:: WHAT TO DO ::
Give the number of lines in the records below that include the word "stretch", and add nothing to it.

:: MATERIAL SUPPLIED ::
crystal; space group; case; method; remark; result
an α-In2Se3-type monolayer of In2Se3; -; at -1% biaxial strain, relaxed from a polar start, fourfold metal below and sixfold above; DFT (LDA); "not checked against measurements; another form is lower than the polar one"; "absolute VBM position (referenced to the vacuum above) -6.416 eV; CB edge position vs. top vacuum level -5.643 eV"
non-crystalline SiO₂ with 4.1 surface OH groups per square nanometer; -; SiH3(NSi2H6) adsorbed, 1.45 nm² surface unit cell; ωB97M-V//r²SCAN+rVV10; "not checked against measurements; one patch of a glass that a learned potential made; the slab has a lower form"; molecular adsorption energy, E(surface + molecule) − E(surface) − E(molecule) -0.78 eV
BN; F4̄3m; aluminum-for-boron substitution (Al_{B}), μi = μi(pure element) for every species; DFT-HSE06; not checked against measurements; "formation energy with the Fermi level at midgap 2.37 eV; equilibrium charge state for a mid-gap Fermi level 0.00 e; formation energy in the 0 charge state with the Fermi level at the valence band maximum 2.37 eV"
non-crystalline HfO₂ layer over a non-crystalline InGaZnO₄ underlayer; -; "O atom (bonded to 2 Ga at 1.84 to 1.88 Å and 1 In at 2.07 Å; 4.5 Å from the defect's centre; 4.3 Å into the amorphous InGaZnO4 from the interface) at an O vacancy (charge +2; 6.5 Å into the amorphous InGaZnO4 from the interface) in a stack"; HSE06 ΔSCF; "atoms' shifts narrowly missed their lab check; one small model of the interface"; O 1s chemical shift from the average binding energy in the bulk-like region of the amorphous InGaZnO₄ in the absence of the defect 0.57 eV
a-InGaZnO₄ at a low density of 4.75 g/cm³; -; "O atom (of a hydroxyl; neighbours Zn at 1.96 Å (which has 4 O), Zn at 2.02 Å (4 O), In at 2.52 Å (5 O); H at 0.963 Å; 0.96 Å from the defect) at interstitial H (charge +1; as a hydroxyl; nearest metals Zn at 2.6 Å, Zn at 2.6 Å and In at 3.1 Å), broadened by 1 eV, energy scale aligned to the experimental peak of ZnO"; r²SCAN with half a core hole; "such values missed their lab check; a learned potential made the glass"; "O K-edge absorption onset at a cross section of 0.25 Mb 534.31 eV; center of mass of the O K-edge XAS spectrum between 528 and 548 eV 539.84 eV; energy of the sole O K-edge XANES peak 536.7 eV"
TiN; Fm-3m; Ta on Ti's site at the coherent twin boundary through the cations on (111); RPBE on r²SCAN geometries; not checked against measurements; segregation energy at the site closest to the fault plane (negative = bound) -0.470 eV
2H-MoS2; P63/mmc; N on S's site next to Ta on Mo's site, 2H polytype, at the measured lattice, charge 0, Cs symmetry, local vibrational mode: the highest of 4, mainly a stretch of Ta-N; DFT-r2SCAN; -; "ν_harm 616 cm^-1; localised-mode wavenumber in the harmonic approximation for ¹⁵N rather than ¹⁴N on the defect's N site 596 cm^-1"
isolated neutral Mg–Cd atom pair; -; lowest electronic state found, relative to the separated-atom limit; scalar-relativistic PBE0; not checked against measurements; "E_int at R = 1.1 Å 66.45 eV; E_int at R = 1.2 Å 43.66 eV; E_int at R = 1.3 Å 29.48 eV; E_int at R = 1.4 Å 20.47 eV; E_int at R = 1.5 Å 14.58 eV; E_int at R = 1.6 Å 10.62 eV"
cubic diamond (C); -; defect pair of a substitutional oxygen dopant and a substitutional oxygen dopant (O_{C}–O_{C}), lowest formation energy configuration for each q; DFT-r2SCAN; the spin is unsure; "relaxation volume in charge state 0 6.1 Å³; (dE_f/dε_∥)_min over orientations, (001) biaxial strain, tension positive, q = 0 -440 meV/%; upper bound over defect orientations of the formation energy change per unit tensile biaxial strain in the (001) plane, defect charge 0 -45 meV/%; strain derivative of the defect formation energy for uniaxial stress along [110] (tensile strain positive), charge state 0, minimum over defect orientations -272 meV/%; dE_f/dε for uniaxial stress ∥ [110] (ε > 0 in tension, q = 0, max. over orientations) 126 meV/%"
Ru(acac)2(ads) on Ru(101̄1); -; acac: acetylacetonate; rev-vdW-DF2; -; "shortest ruthenium-ruthenium bond from adsorbate to surface 2.56 Å; minimum adsorbate–surface C–Ru distance 2.15 Å; minimum adsorbate–surface O–Ru distance 2.05 Å; longest intra-adsorbate C-C bond length 1.52 Å; maximum Ru–O bond distance in the adsorbate 2.28 Å; maximum C–O bond distance in the adsorbate 1.44 Å"
N on O's site in amorphous In-Ga-Zn oxide (In:Ga:Zn = 1:1:2); -; at an O site originally bonded to Ga at 1.88 Å, Zn at 2.02 Å, Zn at 2.07 Å, Zn at 2.08 Å, Fermi level at the conduction band minimum, against ½N2 and ½O2; DFT-r2SCAN; "a learned potential made the glass; not checked against measurements, and a related check on crystals missed; a single hole may be bound too weakly; one site in one model; may include the glass's own relaxation"; defect formation energy, q = 0 4.46 eV
corundum (Al₂O₃); -; defect pair of a zirconium-for-aluminum substitution and the hydrogen interstitial (Zr_{Al}–Hᵢ), charge 0, C3 symmetry, local vibrational mode: the highest of 2, mainly a stretch of Zr-H; PBEsol at r²SCAN's lattice; -; ν_harm 2265 cm^-1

:: ANSWER SECTION ::
2